WHAT YOU ARE ASKED TO DO:
Your output should be the lines from the start of the data through the line containing "r2SCAN and HSE06 gives MgZn2IrO6", exactly and nothing more.

-- RECORDED INFORMATION follows --

DFT results

r²SCAN gives Nb2MoO8 (space group P1) (remark: signs depend on the cell's orientation) a piezoelectric coefficient d21 of -1.8 pC/N, a piezoelectric coefficient d22 of 6.6 pC/N, a piezoelectric coefficient d23 of -1.4 pC/N, a piezoelectric coefficient d24 of 0.2 pC/N, a piezoelectric coefficient d25 of -0.6 pC/N and a piezoelectric coefficient d26 of 0.6 pC/N.
r²SCAN predicts that Al(OH)3 (space group P212121) (remark: signs depend on the cell's orientation) has a piezoelectric coefficient d14 of -1.8 pC/N, a piezoelectric coefficient d25 of 0.0 pC/N and a piezoelectric coefficient d36 of -0.3 pC/N.
r2SCAN+U+rVV10 and HSE06 predicts that molybdenum oxytrifluoride (space group Cm) (remark: signs depend on the cell's orientation) has a piezoelectric coefficient d31 of -8.2 pC/N, a piezoelectric coefficient d32 of 7.0 pC/N, a piezoelectric coefficient d33 of -10.1 pC/N and a piezoelectric coefficient d35 of 26.4 pC/N.
r²SCAN gives MgHgS2 (space group Cm) (remark: signs depend on the cell's orientation) a piezoelectric coefficient d11 of -8.1 pC/N, a piezoelectric coefficient d12 of 5.0 pC/N, a piezoelectric coefficient d13 of 3.7 pC/N, a piezoelectric coefficient d15 of -9.0 pC/N, a piezoelectric coefficient d24 of 14.0 pC/N and a piezoelectric coefficient d26 of 8.7 pC/N.
r2SCAN and HSE06 gives MgZn2IrO6 (space group R3) (remark: signs depend on the cell's orientation) a piezoelectric coefficient d11 of -4.7 pC/N, a piezoelectric coefficient d14 of 0.8 pC/N, a piezoelectric coefficient d15 of 2.0 pC/N, a piezoelectric coefficient d22 of -2.5 pC/N, a piezoelectric coefficient d31 of 2.4 pC/N and a piezoelectric coefficient d33 of -5.3 pC/N.
r2SCAN+U and HSE06 gives Mg2MnMoO6 (space group P1) (remark: signs depend on the cell's orientation) a piezoelectric coefficient d31 of -0.6 pC/N, a piezoelectric coefficient d32 of -0.9 pC/N, a piezoelectric coefficient d33 of 3.1 pC/N, a piezoelectric coefficient d34 of -2.7 pC/N, a piezoelectric coefficient d35 of 0.4 pC/N and a piezoelectric coefficient d36 of 0.4 pC/N.
r²SCAN predicts that hexagonal lithium zinc antimonide (remark: signs depend on the cell's orientation) has a piezoelectric coefficient d15 of -2.0 pC/N, a piezoelectric coefficient d31 of -3.2 pC/N and a piezoelectric coefficient d33 of 5.0 pC/N.
r2SCAN+U and HSE06 gives VP2O7 (space group P21) (remark: signs depend on the cell's orientation) a piezoelectric coefficient d14 of 0.6 pC/N, a piezoelectric coefficient d16 of 1.3 pC/N, a piezoelectric coefficient d21 of -2.3 pC/N, a piezoelectric coefficient d22 of 3.6 pC/N, a piezoelectric coefficient d23 of -5.8 pC/N and a piezoelectric coefficient d25 of -3.3 pC/N.
r2SCAN+U and HSE06 predicts that ZnSc2VO6 (space group P1) (remark: signs depend on the cell's orientation) has a piezoelectric coefficient d11 of 4.1 pC/N, a piezoelectric coefficient d12 of -7.6 pC/N, a piezoelectric coefficient d13 of -4.0 pC/N, a piezoelectric coefficient d14 of 12.0 pC/N, a piezoelectric coefficient d15 of -17.9 pC/N and a piezoelectric coefficient d16 of -5.8 pC/N.
r2SCAN and HSE06 gives BaNdCuO2(BO3) (space group P4bm) (remark: signs depend on the cell's orientation) a piezoelectric coefficient d15 of 5.0 pC/N, a piezoelectric coefficient d31 of -1.1 pC/N and a piezoelectric coefficient d33 of 9.8 pC/N.
r2SCAN+U and HSE06 gives vanadyl difluoride (space group P1) (remark: signs depend on the cell's orientation) a piezoelectric coefficient d21 of -1.1 pC/N, a piezoelectric coefficient d22 of 0.3 pC/N, a piezoelectric coefficient d23 of -0.1 pC/N, a piezoelectric coefficient d24 of -1.4 pC/N, a piezoelectric coefficient d25 of 4.3 pC/N and a piezoelectric coefficient d26 of 2.2 pC/N.
r²SCAN predicts that TTCP (space group P21) (remark: signs depend on the cell's orientation) has a piezoelectric coefficient d14 of 2.1 pC/N, a piezoelectric coefficient d16 of -4.1 pC/N, a piezoelectric coefficient d21 of -1.1 pC/N, a piezoelectric coefficient d22 of 0.5 pC/N, a piezoelectric coefficient d23 of 0.3 pC/N and a piezoelectric coefficient d25 of -1.2 pC/N.
r²SCAN gives Zn2Si2AsP3 (space group C2) (remark: signs depend on the cell's orientation) a piezoelectric coefficient d14 of 1.2 pC/N, a piezoelectric coefficient d16 of -0.9 pC/N, a piezoelectric coefficient d21 of -0.1 pC/N, a piezoelectric coefficient d22 of -0.1 pC/N, a piezoelectric coefficient d23 of 0.0 pC/N and a piezoelectric coefficient d25 of 0.5 pC/N.
r²SCAN predicts that CaGeS2 (space group Pmc21) (remark: signs depend on the cell's orientation) has a piezoelectric coefficient d15 of -17.8 pC/N, a piezoelectric coefficient d24 of -27.8 pC/N, a piezoelectric coefficient d31 of 12.6 pC/N, a piezoelectric coefficient d32 of -19.5 pC/N and a piezoelectric coefficient d33 of -18.5 pC/N.
r²SCAN predicts that SrAg2SiS4 (space group I222) (remark: signs depend on the cell's orientation) has a piezoelectric coefficient d14 of -7.1 pC/N, a piezoelectric coefficient d25 of -0.5 pC/N and a piezoelectric coefficient d36 of -5.6 pC/N.
r²SCAN gives tribarium silicate (space group P-43m) (remark: signs depend on the cell's orientation) a piezoelectric coefficient d14 of 19.5 pC/N.
r2SCAN+U and HSE06 gives Sr2MnSi2O7 (space group P-421m) (remark: signs depend on the cell's orientation) a piezoelectric coefficient d14 of -0.7 pC/N and a piezoelectric coefficient d36 of -3.1 pC/N.
r²SCAN predicts that Zn2SeS (space group P-4m2) (remark: signs depend on the cell's orientation) has a piezoelectric coefficient d15 of 1.3 pC/N and a piezoelectric coefficient d31 of 0.6 pC/N.
r2SCAN+rVV10 and r2SCAN predicts that Hg2CdS3 (space group Cc) (remark: signs depend on the cell's orientation) has a piezoelectric coefficient d31 of 8.0 pC/N, a piezoelectric coefficient d32 of 8.5 pC/N, a piezoelectric coefficient d33 of -16.4 pC/N and a piezoelectric coefficient d35 of -0.4 pC/N.
r²SCAN gives benitoite-type KCaP3O9 (remark: signs depend on the cell's orientation) a piezoelectric coefficient d22 of 1.7 pC/N.
r2SCAN+rVV10 and r2SCAN predicts that CuAlGeTe4 (space group I-4) (remark: signs depend on the cell's orientation) has a piezoelectric coefficient d14 of -1.1 pC/N, a piezoelectric coefficient d15 of 4.1 pC/N, a piezoelectric coefficient d31 of 3.5 pC/N and a piezoelectric coefficient d36 of -4.1 pC/N.
r²SCAN predicts that Rb3VO(CO3)(O2)2 (space group Cm) (remark: signs depend on the cell's orientation) has a piezoelectric coefficient d11 of -0.5 pC/N, a piezoelectric coefficient d12 of -5.4 pC/N, a piezoelectric coefficient d13 of 5.5 pC/N, a piezoelectric coefficient d15 of 8.8 pC/N, a piezoelectric coefficient d24 of -4.4 pC/N and a piezoelectric coefficient d26 of -18.6 pC/N.
r2SCAN+rVV10 and r2SCAN gives BGSe (space group Pc) (remark: signs depend on the cell's orientation) a piezoelectric coefficient d31 of 0.4 pC/N, a piezoelectric coefficient d32 of -3.5 pC/N, a piezoelectric coefficient d33 of 4.3 pC/N and a piezoelectric coefficient d35 of 14.2 pC/N.
r²SCAN gives yttrium oxide hydroxide nitrate (space group P21) (remark: signs depend on the cell's orientation) a piezoelectric coefficient d14 of 1.4 pC/N, a piezoelectric coefficient d16 of -1.5 pC/N, a piezoelectric coefficient d21 of -0.9 pC/N, a piezoelectric coefficient d22 of 2.3 pC/N, a piezoelectric coefficient d23 of -0.7 pC/N and a piezoelectric coefficient d25 of 0.9 pC/N.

-- RECORDED INFORMATION concluded --

OUTPUT OF THE EXERCISE:
DFT results

r²SCAN gives Nb2MoO8 (space group P1) (remark: signs depend on the cell's orientation) a piezoelectric coefficient d21 of -1.8 pC/N, a piezoelectric coefficient d22 of 6.6 pC/N, a piezoelectric coefficient d23 of -1.4 pC/N, a piezoelectric coefficient d24 of 0.2 pC/N, a piezoelectric coefficient d25 of -0.6 pC/N and a piezoelectric coefficient d26 of 0.6 pC/N.
r²SCAN predicts that Al(OH)3 (space group P212121) (remark: signs depend on the cell's orientation) has a piezoelectric coefficient d14 of -1.8 pC/N, a piezoelectric coefficient d25 of 0.0 pC/N and a piezoelectric coefficient d36 of -0.3 pC/N.
r2SCAN+U+rVV10 and HSE06 predicts that molybdenum oxytrifluoride (space group Cm) (remark: signs depend on the cell's orientation) has a piezoelectric coefficient d31 of -8.2 pC/N, a piezoelectric coefficient d32 of 7.0 pC/N, a piezoelectric coefficient d33 of -10.1 pC/N and a piezoelectric coefficient d35 of 26.4 pC/N.
r²SCAN gives MgHgS2 (space group Cm) (remark: signs depend on the cell's orientation) a piezoelectric coefficient d11 of -8.1 pC/N, a piezoelectric coefficient d12 of 5.0 pC/N, a piezoelectric coefficient d13 of 3.7 pC/N, a piezoelectric coefficient d15 of -9.0 pC/N, a piezoelectric coefficient d24 of 14.0 pC/N and a piezoelectric coefficient d26 of 8.7 pC/N.
r2SCAN and HSE06 gives MgZn2IrO6 (space group R3) (remark: signs depend on the cell's orientation) a piezoelectric coefficient d11 of -4.7 pC/N, a piezoelectric coefficient d14 of 0.8 pC/N, a piezoelectric coefficient d15 of 2.0 pC/N, a piezoelectric coefficient d22 of -2.5 pC/N, a piezoelectric coefficient d31 of 2.4 pC/N and a piezoelectric coefficient d33 of -5.3 pC/N.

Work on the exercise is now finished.